WORK REQUEST: Starting with the line that contains "When a neutral Be" and ending with the final line of the data below, print those lines exactly and nothing else.

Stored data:
At the ML-r2SCAN+rVV10 level, BeCu₂Ga₄NiS₁₀ [P1, No. 1] shows a predicted minimum direct energy gap of 0.5 eV. According to ML-r2SCAN+rVV10, Ca3GeI3 [I4132] has a 44 component of the elastic stiffness tensor in Voigt notation of 12 GPa. At the ML-r2SCAN shifted to the HSE06 gap level, Cu₃KNa₈O₈Pt₄ [P1̄, No. 2] shows a birefringence in the long-wavelength limit of 0.4. At the ML-r²SCAN level, YbPtSb [F-43m] shows an ε2 at 5 eV excluding the intraband (Drude) term of 9.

Output of a DFT surrogate for known or invented materials (not simulated directly).

We ran ML-r²SCAN+rVV10 on a neutral S vacancy (V_S) in In₂CdS₄ (space group Fd3̄m) (S-rich) and found that its formation energy is 2.86 eV.
When a neutral Be vacancy (V_Be) in AgBe₂GaS₄ (space group P2₁/c) (Be-rich) is calculated with ML-r2SCAN meta-GGA, the formation energy is 4.17 eV.
When a neutral Te vacancy (V_Te) in Sr₄Cd₂As₂Te₃ (space group P6₃/mmc) (Te-rich) is calculated with ML-r²SCAN+rVV10, the formation energy is 4.45 eV.
When a neutral H vacancy (V_H) in indium oxyhydroxide (InO(OH)) (space group Pnma) (H-rich) is calculated with ML-r2SCAN meta-GGA, the formation energy is 3.29 eV.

WRITTEN ANSWER:
When a neutral Be vacancy (V_Be) in AgBe₂GaS₄ (space group P2₁/c) (Be-rich) is calculated with ML-r2SCAN meta-GGA, the formation energy is 4.17 eV.
When a neutral Te vacancy (V_Te) in Sr₄Cd₂As₂Te₃ (space group P6₃/mmc) (Te-rich) is calculated with ML-r²SCAN+rVV10, the formation energy is 4.45 eV.
When a neutral H vacancy (V_H) in indium oxyhydroxide (InO(OH)) (space group Pnma) (H-rich) is calculated with ML-r2SCAN meta-GGA, the formation energy is 3.29 eV.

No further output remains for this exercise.